- _Your goal_
Where in the listing does the word "spin" appear? Report each line that holds it.

(Given records)

Rb4IrO6 (rubidium iridium oxide) in R-3c by ML-HSE → predicted electronic band gap 1.19 eV
C2H3CuO2 in Fddd by ML-HSE → predicted electronic band gap 3.69 eV
Rb3Be6Ga2F21 (rubidium beryllium gallium fluoride) in P312 by ML-HSE → predicted electronic band gap 9.20 eV
MgZrNi2Bi2 intermetallic in I-42d by ML-HSE → predicted electronic band gap 0.32 eV
AgCoPO4 in P-1 by ML-HSE → predicted electronic band gap 3.38 eV
NH4MnAs3S6 in R3 by ML-HSE → predicted electronic band gap 2.71 eV
Ca2MgO3 (calcium magnesium oxide) in Cc by ML-HSE → predicted electronic band gap 5.11 eV
SrAg2SnS4 (strontium silver tin sulfide) in I222 by ML-DD-RSH-CAM with spin-orbit coupling → predicted electronic band gap 1.63 eV
LaCu3O6 (lanthanum copper oxide) in I41/a by ML-DD-r2SCANH → predicted electronic band gap 1.83 eV
MgZnSn intermetallic in P4/nmm by ML-HSE → predicted electronic band gap 0.00 eV
ZnSn2Bi3Rh6 intermetallic in P-6m2 by ML-HSE → predicted electronic band gap 0.00 eV
Ca6Sc3TlSn3S14 in Cm by ML-G0W0 with spin-orbit coupling → predicted electronic band gap 1.77 eV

(End Given records)

- _Finished exercise_
SrAg2SnS4 (strontium silver tin sulfide) in I222 by ML-DD-RSH-CAM with spin-orbit coupling → predicted electronic band gap 1.63 eV
Ca6Sc3TlSn3S14 in Cm by ML-G0W0 with spin-orbit coupling → predicted electronic band gap 1.77 eV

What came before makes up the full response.